Aim of the exercise:
In your reply, reproduce the lines from the first one below to the line containing "moment 1.747 μB", inclusive, exactly as they stand.

Start of Excerpted data

Computed values

Crystal, Space group, System, Method, Remark, Result
LaYZnAl, F-43m, "Hf substituting for La, 1 in 8", rev-vdW-DF2, -, density of electronic states g(E) within roughly 0.4 eV on either side of the Fermi level 0.739 states/eV per atom
SiTe, Cmc21, "S substituting for Te, 8.33% S", r²SCAN+D3(BJ), -, "unit-cell edge length a 3.787 Å; b 14.74 Å; unit-cell edge length c 4.045 Å; ⟨dNN⟩ (dopant site, 2-fold coordination) 2.183 Å; per-atom volume change ΔV/V0 -1.487 %"
CoCu2Al3, P3m1, "(11-20) surface, 4.1 Å film", r²SCAN, -, mean NN distance 2.443 Å; film thickness t from the outermost nuclear positions 2.956 Å; minimum nearest-neighbour distance 2.306 Å
K2CdSn, "Cmcm, no. 63", -, PBEsol, -, computed gap between the highest occupied and lowest unoccupied levels 0.000 eV
U2Ni12P7, "P-6, no. 174", -, N12, -, density of electronic states g(E) within roughly 0.4 eV on either side of the Fermi level 0.998 states/eV per atom; DOS spin polarization near EF 28.66 %; maximum local spin moment 1.747 μB
VRuRhZn, F-43m, -, HSE06, -, density of electronic states g(E) within roughly 0.4 eV on either side of the Fermi level 0.277 states/eV per atom
Mg2AuAg, "Fm-3m, no. 225", -, PBEsol, -, enthalpy of formation -0.44 eV/atom
(100) In2BSb3 surface, "I-4m2, no. 119", film thickness 8.5 Å, r²SCAN, -, surface energy γ 0.38 J/m²
InGa4ScN6, Pmm2, -, HSE06, -, average volume per atom 12.5 A^3/atom
ordered In0.875Al0.125Sb, "P1, no. 1", "Pb_In center (site 7 of 7), site fraction 1/14", PBEsol, -, computed gap between the highest occupied and lowest unoccupied levels 0.000 eV
Pb6SeTe5, "Pmmm, no. 47", "neutral V_Te center (site 3 of 3), simulation box of 24 atoms", HSE06, -, computed largest energy gap near the Fermi level 0.546 eV; computed gap between the highest occupied and lowest unoccupied levels 0.546 eV
(10-10) Hf2Zr7 surface, "P-62m, no. 189", film thickness 7.5 Å, PBEsol, -, surface energy γ 1.87 J/m²
Hg2SO4, P2/c, "neutral Hg vacancy, 28-atom cell, from the pure elements", MACE-MPA-0+D3(BJ) (machine-learned potential), -, E_f 2.23 eV
B20 RuGe, "P2_13, no. 198", "Cl_Ge center, x_Cl = 12.5%", PBEsol, -, cell spin magnetic moment 0.980 μB; maximum local spin moment 0.139 μB
Hf3NbAl8, "Cm, no. 8", "Si_Al center (site 2 of 4), site fraction 1/24", PET-MAD-S 1.6 (machine-learned potential), -, energy of substitution 0.25 eV
Sc2AgSi2, "P4/mbm, no. 127", -, BLYP, -, density of electronic states g(E) within roughly 0.4 eV on either side of the Fermi level 0.512 states/eV per atom
ordered Hf0.5Ti0.5S2, "C2/m, no. 12", -, rVV10, without LO-TO splitting, maximum zone-center phonon frequency (no LO-TO splitting) 338 cm-1
Mg6Ir2Ag, "P-3m1, no. 164", -, r²SCAN+rVV10, -, density of electronic states g(E) within roughly 0.2 eV on either side of the Fermi level 0.406 states/eV per atom
BaV2F6, "P-31m, no. 162", "neutral H_i center, simulation box of 27 atoms", HSE06, not the ground state, computed largest energy gap near the Fermi level 2.926 eV; computed gap between the highest occupied and lowest unoccupied levels 0.195 eV; cell spin magnetic moment 17 μB; maximum local spin moment 2.383 μB
InGa7PSb7, "Cm, no. 8", "Al_Ga center (site 6 of 7), site fraction 1/14", HSE06, -, computed largest energy gap near the Fermi level 0.793 eV; computed gap between the highest occupied and lowest unoccupied levels 0.793 eV
Au2Ag6Sb, Immm, "(010) surface, 8.7 Å film", HISS, doubtful: it includes the strain energy of another functional's geometry, surface energy γ 0.83 J/m²
LuPtAs, "P6_3/mmc, no. 194", "Si_As center, x_Si = 8.33%", HSE06, -, density of electronic states g(E) within roughly 0.4 eV on either side of the Fermi level 0.220 states/eV per atom
BaCa2Au2, Cmc21, "neutral Au vacancy (7-fold site), 30-atom cell, from the pure elements", WC, doubtful: it includes the strain energy of another functional's geometry, E_f 1.47 eV
Rh4ScSn7, "Immm, no. 71", near configuration, SevenNet-0 (machine-learned potential), -, pair interaction energy (negative = attractive) 0.087 eV
FeSb2O6, -, "(100)-oriented film, approx. thickness 9 Å, S instead of the outermost O", PBEsol, -, mean NN distance 2.029 Å; z_max − z_min of the atomic positions 10.25 Å; distance from a substituted site to the nearest host atom in the film 2.210 Å
(001) CoCr2Te4 surface, "C2/m, no. 12", film thickness 11.6 Å, HSE12, -, density of electronic states g(E) within roughly 0.2 eV on either side of the Fermi level 0.256 states/eV per atom; DOS spin polarization near EF 75.19 %; maximum local spin moment 3.688 μB
Ga2Al3BSb5As, "Cm, no. 8", -, PBEsol, -, excess enthalpy over a mechanical mixture of Cm Ga2Al3BAs6 and Cm Ga2Al3BSb6 9.618 meV atom⁻¹
ZrRhAl2, P4/mmm, "neutral Zr interstitial, 32-atom cell", PBEsol, -, density of electronic states g(E) within roughly 0.4 eV on either side of the Fermi level 0.519 states/eV per atom
SnC2O4, "C2/c, no. 15", "Si_C center, site fraction 1/12", RS-DDH, -, computed largest energy gap near the Fermi level 4.197 eV; computed gap between the highest occupied and lowest unoccupied levels 4.197 eV
IrAgCu2Al4, "P3m1, no. 156", -, r²SCAN, -, density of electronic states g(E) within roughly 0.4 eV on either side of the Fermi level 0.225 states/eV per atom
Ca4GeSe5, "I4, no. 79", "Sn_Ge center, site fraction 1/4", r²SCAN, -, "unit-cell edge length a 9.360 Å; unit-cell edge length c 5.930 Å; ⟨dNN⟩ (dopant site, 6-fold coordination) 3.012 Å; per-atom volume change ΔV/V0 0.819 %"
LaAuIn3, "Fmm2, no. 42", -, PET-OMAD-S (machine-learned potential), -, K0 63 GPa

End of Excerpted data

Solution for this problem:
Computed values

Crystal, Space group, System, Method, Remark, Result
LaYZnAl, F-43m, "Hf substituting for La, 1 in 8", rev-vdW-DF2, -, density of electronic states g(E) within roughly 0.4 eV on either side of the Fermi level 0.739 states/eV per atom
SiTe, Cmc21, "S substituting for Te, 8.33% S", r²SCAN+D3(BJ), -, "unit-cell edge length a 3.787 Å; b 14.74 Å; unit-cell edge length c 4.045 Å; ⟨dNN⟩ (dopant site, 2-fold coordination) 2.183 Å; per-atom volume change ΔV/V0 -1.487 %"
CoCu2Al3, P3m1, "(11-20) surface, 4.1 Å film", r²SCAN, -, mean NN distance 2.443 Å; film thickness t from the outermost nuclear positions 2.956 Å; minimum nearest-neighbour distance 2.306 Å
K2CdSn, "Cmcm, no. 63", -, PBEsol, -, computed gap between the highest occupied and lowest unoccupied levels 0.000 eV
U2Ni12P7, "P-6, no. 174", -, N12, -, density of electronic states g(E) within roughly 0.4 eV on either side of the Fermi level 0.998 states/eV per atom; DOS spin polarization near EF 28.66 %; maximum local spin moment 1.747 μB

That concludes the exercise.